#### HOW TO COMPLETE THIS TASK:
Looking at the records below, please say how many lines contain the word "gives", as a bare number.

#### INFORMATION:
Reported measurements

Experiment gives Ca4Al2Fe2O10 a density of 3.77 g/cm³.
Experiment gives YLiF4 (I41/a, Nd-doped laser crystal) a density of 3.995 g/cm³.
Experiment gives Pb7As9S20 (P21, rathite III) a density of 5.38 g/cm³.
Experiment gives PtSi (orthorhombic, 298 K) a density of 12.4 g/cm³.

#### TASK OUTPUT:
4